EXERCISE INSTRUCTIONS:
The reply to the records below should contain exactly the lines from the line with "FeMnNb6 (I4/mmm, #139)" through the line with "Ta4Pb3O13 (space group R3m)", and nothing besides.

DATA FOR PROCESSING below:

Y3ScSi2 (Immm) / r²SCAN (remark: metallic, and in good metals electrons carry most of the heat) / bulk over shear modulus: 1.43 / longitudinal sound speed: 5.75 km/s / transverse sound speed: 3.46 km/s / mean sound speed: 3.83 km/s / Debye temperature: 394 K / minimum lattice thermal conductivity: 0.84 W/(m K)
cubic BiK3 / r2SCAN+rVV10 / bulk over shear modulus: 1.77 / longitudinal sound speed: 2.68 km/s / transverse sound speed: 1.52 km/s / mean sound speed: 1.69 km/s / Debye temperature: 149 K / minimum lattice thermal conductivity: 0.28 W/(m K)
BaAgAu2Sn (I-4m2) / r²SCAN (remark: metallic, and in good metals electrons carry most of the heat) / bulk over shear modulus: 4.77 / longitudinal sound speed: 2.95 km/s / transverse sound speed: 1.19 km/s / mean sound speed: 1.35 km/s / Debye temperature: 137 K / minimum lattice thermal conductivity: 0.34 W/(m K)
Y2VMoSi2C (Cm) / r²SCAN (remark: metallic, and in good metals electrons carry most of the heat) / bulk over shear modulus: 1.70 / longitudinal sound speed: 6.75 km/s / transverse sound speed: 3.87 km/s / mean sound speed: 4.30 km/s / Debye temperature: 496 K / minimum lattice thermal conductivity: 1.2 W/(m K)
ScMgPtAg (F-43m) / r²SCAN (remark: metallic, and in good metals electrons carry most of the heat) / bulk over shear modulus: 2.89 / longitudinal sound speed: 4.28 km/s / transverse sound speed: 2.08 km/s / mean sound speed: 2.34 km/s / Debye temperature: 268 K / minimum lattice thermal conductivity: 0.69 W/(m K)
C11H18EuI2N4O3 (P-1, #2) / r2SCAN+rVV10 / bulk over shear modulus: 2.54 / longitudinal sound speed: 3.00 km/s / transverse sound speed: 1.52 km/s / mean sound speed: 1.71 km/s / Debye temperature: 226 K / minimum lattice thermal conductivity: 0.67 W/(m K)
LiMnO(PO4) (P-1) / r2SCAN+U / bulk over shear modulus: 1.92 / longitudinal sound speed: 7.48 km/s / transverse sound speed: 4.15 km/s / mean sound speed: 4.62 km/s / Debye temperature: 640 K / minimum lattice thermal conductivity: 1.9 W/(m K)
Te4O9 (R-3, #148) / r2SCAN+rVV10 / bulk over shear modulus: 1.77 / longitudinal sound speed: 3.94 km/s / transverse sound speed: 2.23 km/s / mean sound speed: 2.48 km/s / Debye temperature: 307 K / minimum lattice thermal conductivity: 0.81 W/(m K)
La2Sn5Ge (I4mm) / r²SCAN (remark: metallic, and in good metals electrons carry most of the heat) / bulk over shear modulus: 1.97 / longitudinal sound speed: 3.46 km/s / transverse sound speed: 1.90 km/s / mean sound speed: 2.12 km/s / Debye temperature: 210 K / minimum lattice thermal conductivity: 0.45 W/(m K)
PtRhNbTa (Pmmm, #47) / r²SCAN (remark: metallic, and in good metals electrons carry most of the heat) / bulk over shear modulus: 2.38 / longitudinal sound speed: 5.14 km/s / transverse sound speed: 2.67 km/s / mean sound speed: 2.99 km/s / Debye temperature: 354 K / minimum lattice thermal conductivity: 0.92 W/(m K)
MgLa3 (P4/mmm, #123) / r²SCAN (remark: metallic, and in good metals electrons carry most of the heat) / bulk over shear modulus: 1.67 / longitudinal sound speed: 3.00 km/s / transverse sound speed: 1.73 km/s / mean sound speed: 1.92 km/s / Debye temperature: 176 K / minimum lattice thermal conductivity: 0.34 W/(m K)
Pt2ZrSi2 (P4/nmm, #129) / r²SCAN (remark: metallic, and in good metals electrons carry most of the heat) / bulk over shear modulus: 2.83 / longitudinal sound speed: 5.03 km/s / transverse sound speed: 2.47 km/s / mean sound speed: 2.77 km/s / Debye temperature: 326 K / minimum lattice thermal conductivity: 0.87 W/(m K)
Sc4Cu3Ag (P4/mmm) / r²SCAN (remark: metallic, and in good metals electrons carry most of the heat) / bulk over shear modulus: 2.25 / longitudinal sound speed: 5.16 km/s / transverse sound speed: 2.72 km/s / mean sound speed: 3.05 km/s / Debye temperature: 348 K / minimum lattice thermal conductivity: 0.87 W/(m K)
CsH2Br3 (C2/c, #15) / r2SCAN+rVV10 / bulk over shear modulus: 2.36 / longitudinal sound speed: 2.15 km/s / transverse sound speed: 1.12 km/s / mean sound speed: 1.25 km/s / Debye temperature: 124 K / minimum lattice thermal conductivity: 0.27 W/(m K)
Al9Cu2Ba (I4_1/amd, #141) / r²SCAN (remark: metallic, and in good metals electrons carry most of the heat) / bulk over shear modulus: 2.11 / longitudinal sound speed: 5.61 km/s / transverse sound speed: 3.02 km/s / mean sound speed: 3.38 km/s / Debye temperature: 387 K / minimum lattice thermal conductivity: 0.96 W/(m K)
RhTi6P2 (P-62m, #189) / r²SCAN (remark: metallic, and in good metals electrons carry most of the heat) / bulk over shear modulus: 1.99 / longitudinal sound speed: 6.97 km/s / transverse sound speed: 3.82 km/s / mean sound speed: 4.26 km/s / Debye temperature: 512 K / minimum lattice thermal conductivity: 1.3 W/(m K)
ZnAgSr2 (P2_1/m, #11) / r²SCAN (remark: metallic, and in good metals electrons carry most of the heat) / bulk over shear modulus: 2.43 / longitudinal sound speed: 3.06 km/s / transverse sound speed: 1.58 km/s / mean sound speed: 1.77 km/s / Debye temperature: 166 K / minimum lattice thermal conductivity: 0.35 W/(m K)
CuSb2F12 (P-1, #2) / r2SCAN+rVV10 / bulk over shear modulus: 1.77 / longitudinal sound speed: 3.31 km/s / transverse sound speed: 1.88 km/s / mean sound speed: 2.09 km/s / Debye temperature: 266 K / minimum lattice thermal conductivity: 0.72 W/(m K)
Sc6P5Se (C2/m, #12) / r²SCAN (remark: metallic, and in good metals electrons carry most of the heat) / bulk over shear modulus: 1.41 / longitudinal sound speed: 7.33 km/s / transverse sound speed: 4.43 km/s / mean sound speed: 4.89 km/s / Debye temperature: 546 K / minimum lattice thermal conductivity: 1.3 W/(m K)
MgAuAl4Ge2 (R-3m) / r²SCAN (remark: metallic, and in good metals electrons carry most of the heat) / bulk over shear modulus: 1.95 / longitudinal sound speed: 5.06 km/s / transverse sound speed: 2.79 km/s / mean sound speed: 3.11 km/s / Debye temperature: 346 K / minimum lattice thermal conductivity: 0.83 W/(m K)
ZnSnO2 (C2/m) / r²SCAN / bulk over shear modulus: 3.00 / longitudinal sound speed: 3.43 km/s / transverse sound speed: 1.65 km/s / mean sound speed: 1.85 km/s / Debye temperature: 222 K / minimum lattice thermal conductivity: 0.61 W/(m K)
FeLiSiO4 (Pc, #7) / r2SCAN+U / bulk over shear modulus: 2.13 / longitudinal sound speed: 5.80 km/s / transverse sound speed: 3.11 km/s / mean sound speed: 3.48 km/s / Debye temperature: 454 K / minimum lattice thermal conductivity: 1.3 W/(m K)
V2TiSr3O9 (C2, #5) / r2SCAN+U / bulk over shear modulus: 1.55 / longitudinal sound speed: 7.85 km/s / transverse sound speed: 4.62 km/s / mean sound speed: 5.12 km/s / Debye temperature: 673 K / minimum lattice thermal conductivity: 1.8 W/(m K)
Sn6RhSc2 (Cmmm, #65) / r²SCAN (remark: metallic, and in good metals electrons carry most of the heat) / bulk over shear modulus: 2.01 / longitudinal sound speed: 4.12 km/s / transverse sound speed: 2.26 km/s / mean sound speed: 2.51 km/s / Debye temperature: 264 K / minimum lattice thermal conductivity: 0.60 W/(m K)
IrSi (P2_1/c, #14) / r²SCAN (remark: metallic, and in good metals electrons carry most of the heat) / bulk over shear modulus: 2.13 / longitudinal sound speed: 5.24 km/s / transverse sound speed: 2.82 km/s / mean sound speed: 3.15 km/s / Debye temperature: 390 K / minimum lattice thermal conductivity: 1.1 W/(m K)
Sn2Au2Mg2Ba (R-3m, #166) / r²SCAN (remark: metallic, and in good metals electrons carry most of the heat) / bulk over shear modulus: 2.12 / longitudinal sound speed: 3.38 km/s / transverse sound speed: 1.82 km/s / mean sound speed: 2.03 km/s / Debye temperature: 206 K / minimum lattice thermal conductivity: 0.46 W/(m K)
RuSc3Si3 (Pnma, #62) / r²SCAN (remark: metallic, and in good metals electrons carry most of the heat) / bulk over shear modulus: 1.65 / longitudinal sound speed: 7.21 km/s / transverse sound speed: 4.18 km/s / mean sound speed: 4.63 km/s / Debye temperature: 535 K / minimum lattice thermal conductivity: 1.3 W/(m K)
Bi4Ba8O3 (I4/mmm, #139) / r2SCAN+rVV10 (remark: metallic, and in good metals electrons carry most of the heat) / bulk over shear modulus: 2.23 / longitudinal sound speed: 2.96 km/s / transverse sound speed: 1.57 km/s / mean sound speed: 1.75 km/s / Debye temperature: 160 K / minimum lattice thermal conductivity: 0.32 W/(m K)
ZnZr7 (P4/mmm, #123) / r²SCAN (remark: metallic, and in good metals electrons carry most of the heat) / bulk over shear modulus: 2.50 / longitudinal sound speed: 4.59 km/s / transverse sound speed: 2.35 km/s / mean sound speed: 2.63 km/s / Debye temperature: 279 K / minimum lattice thermal conductivity: 0.66 W/(m K)
Ga3PdCa3Si2 (P-62m, #189) / r²SCAN (remark: metallic, and in good metals electrons carry most of the heat) / bulk over shear modulus: 1.44 / longitudinal sound speed: 5.44 km/s / transverse sound speed: 3.27 km/s / mean sound speed: 3.61 km/s / Debye temperature: 398 K / minimum lattice thermal conductivity: 0.91 W/(m K)
FeMnTa2 (P4/mmm, #123) / r²SCAN (remark: metallic, and in good metals electrons carry most of the heat) / bulk over shear modulus: 2.32 / longitudinal sound speed: 5.17 km/s / transverse sound speed: 2.71 km/s / mean sound speed: 3.03 km/s / Debye temperature: 372 K / minimum lattice thermal conductivity: 1.0 W/(m K)
FeMnNb6 (I4/mmm, #139) / r²SCAN (remark: metallic, and in good metals electrons carry most of the heat) / bulk over shear modulus: 4.02 / longitudinal sound speed: 4.77 km/s / transverse sound speed: 2.06 km/s / mean sound speed: 2.33 km/s / Debye temperature: 271 K / minimum lattice thermal conductivity: 0.76 W/(m K)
DFT results

| Formula | Space group | Theory | net magnetic moment μ [μ_B/atom] | experimental value |
|---|---|---|---|---|
| WOsB4 | Pmma, #51 | PBE | 0.00 | - |
| hcp iron monohydride | P63/mmc, #194 | PBE | 0.97 | FeH (ε' (double hcp), P63/mmc): saturation moment per atom 1.1 μB (0 K, approximate, x about 1) |
| Gd3CHSe2 | P63/mmc, #194 | PBE | 1.00 | - |
| Sr2FeOsO6 | P-1, #2 | PBE+U | 0.00 | - |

Simulation summary

PbGa3Zn2Sr2Ba3 (space group P-6m2)
functional: r²SCAN
magnetic moment: 0.00 Bohr magnetons per atom

ThIr (space group Cmcm)
functional: r²SCAN
magnetic moment: 0.00 Bohr magnetons per atom

AuCd-type PtMo
functional: r²SCAN
magnetic moment: 0.00 Bohr magnetons per atom

AgSb2Se3Cl (space group C2/m)
functional: r2SCAN+rVV10
magnetic moment: 0.00 Bohr magnetons per atom

calcium hydroxide (space group R-3m)
functional: r2SCAN+rVV10
magnetic moment: 0.00 Bohr magnetons per atom

BiTh2N2 (space group I4/mmm)
functional: PBEsol
magnetic moment: 0.00 Bohr magnetons per atom

Ta4Pb3O13 (space group R3m)
functional: HSE06
magnetic moment: 0.00 Bohr magnetons per atom

SnZr2Sb3 (space group P-4m2)
functional: r²SCAN
magnetic moment: 0.00 Bohr magnetons per atom

MnMgCs2Cl6 (space group Fm-3m)
functional: r2SCAN+rVV10
magnetic moment: 0.00 Bohr magnetons per atom

OsTc2Ta2Zr (space group Pmma)
functional: r²SCAN
magnetic moment: 0.00 Bohr magnetons per atom

BaSnBr2F2 (space group P4mm)
functional: r²SCAN
magnetic moment: 0.00 Bohr magnetons per atom

TlNaSe2 (space group I41/amd)
functional: r²SCAN
magnetic moment: 0.00 Bohr magnetons per atom

ZnBaPo2 (space group I4/mcm)
functional: r2SCAN+rVV10
magnetic moment: 0.00 Bohr magnetons per atom

Mg4As2S (space group Fd-3m)
functional: r2SCAN+rVV10
magnetic moment: 0.00 Bohr magnetons per atom

zinc-blende BP (space group F-43m)
functional: HSE06
magnetic moment: 0.00 Bohr magnetons per atom

SnPd2Ca2 (space group Fdd2)
functional: r²SCAN
magnetic moment: 0.00 Bohr magnetons per atom

Al3BS6 (space group Cm)
functional: r²SCAN
magnetic moment: 0.00 Bohr magnetons per atom

scandium pyrogermanate (space group P41212)
functional: r²SCAN
magnetic moment: 0.00 Bohr magnetons per atom

PdRb2Se2 (space group Immm)
functional: r2SCAN+rVV10
magnetic moment: 0.00 Bohr magnetons per atom

Y2CBi (space group P63/mmc)
functional: r²SCAN
magnetic moment: 0.00 Bohr magnetons per atom

TaScSe2S2 (space group C2/m)
functional: vdW-DF3-opt2
magnetic moment: 0.00 Bohr magnetons per atom

ThO2HCl (space group P3m1)
functional: HSE06
magnetic moment: 0.00 Bohr magnetons per atom

tin monosulfide (space group P1)
functional: r²SCAN
magnetic moment: 0.00 Bohr magnetons per atom

Sr2SiAs2F2 (space group P-4m2)
functional: r2SCAN+rVV10
magnetic moment: 0.00 Bohr magnetons per atom

ZnCsPS4 (space group I222)
functional: r2SCAN+rVV10
magnetic moment: 0.00 Bohr magnetons per atom

Cs3Au3P2 (space group R-3m)
functional: r2SCAN+rVV10
magnetic moment: 0.00 Bohr magnetons per atom

SrY2O4 (space group Pnma)
functional: r²SCAN
magnetic moment: 0.00 Bohr magnetons per atom

strontium hydride chloride (space group P4/nmm)
functional: HSE06
magnetic moment: 0.00 Bohr magnetons per atom

Ta3Pb2TlO10 (space group P4/mmm)
functional: HSE06
magnetic moment: 0.00 Bohr magnetons per atom

HfPS (space group P4/nmm)
functional: r²SCAN
magnetic moment: 0.00 Bohr magnetons per atom

PdSnTe (space group Pca21)
functional: r2SCAN+rVV10
magnetic moment: 0.00 Bohr magnetons per atom

Ru2YB2 (space group P6222)
functional: r²SCAN
magnetic moment: 0.00 Bohr magnetons per atom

End of DATA FOR PROCESSING.

TASK OUTPUT:
FeMnNb6 (I4/mmm, #139) / r²SCAN (remark: metallic, and in good metals electrons carry most of the heat) / bulk over shear modulus: 4.02 / longitudinal sound speed: 4.77 km/s / transverse sound speed: 2.06 km/s / mean sound speed: 2.33 km/s / Debye temperature: 271 K / minimum lattice thermal conductivity: 0.76 W/(m K)
DFT results

| Formula | Space group | Theory | net magnetic moment μ [μ_B/atom] | experimental value |
|---|---|---|---|---|
| WOsB4 | Pmma, #51 | PBE | 0.00 | - |
| hcp iron monohydride | P63/mmc, #194 | PBE | 0.97 | FeH (ε' (double hcp), P63/mmc): saturation moment per atom 1.1 μB (0 K, approximate, x about 1) |
| Gd3CHSe2 | P63/mmc, #194 | PBE | 1.00 | - |
| Sr2FeOsO6 | P-1, #2 | PBE+U | 0.00 | - |

Simulation summary

PbGa3Zn2Sr2Ba3 (space group P-6m2)
functional: r²SCAN
magnetic moment: 0.00 Bohr magnetons per atom

ThIr (space group Cmcm)
functional: r²SCAN
magnetic moment: 0.00 Bohr magnetons per atom

AuCd-type PtMo
functional: r²SCAN
magnetic moment: 0.00 Bohr magnetons per atom

AgSb2Se3Cl (space group C2/m)
functional: r2SCAN+rVV10
magnetic moment: 0.00 Bohr magnetons per atom

calcium hydroxide (space group R-3m)
functional: r2SCAN+rVV10
magnetic moment: 0.00 Bohr magnetons per atom

BiTh2N2 (space group I4/mmm)
functional: PBEsol
magnetic moment: 0.00 Bohr magnetons per atom

Ta4Pb3O13 (space group R3m)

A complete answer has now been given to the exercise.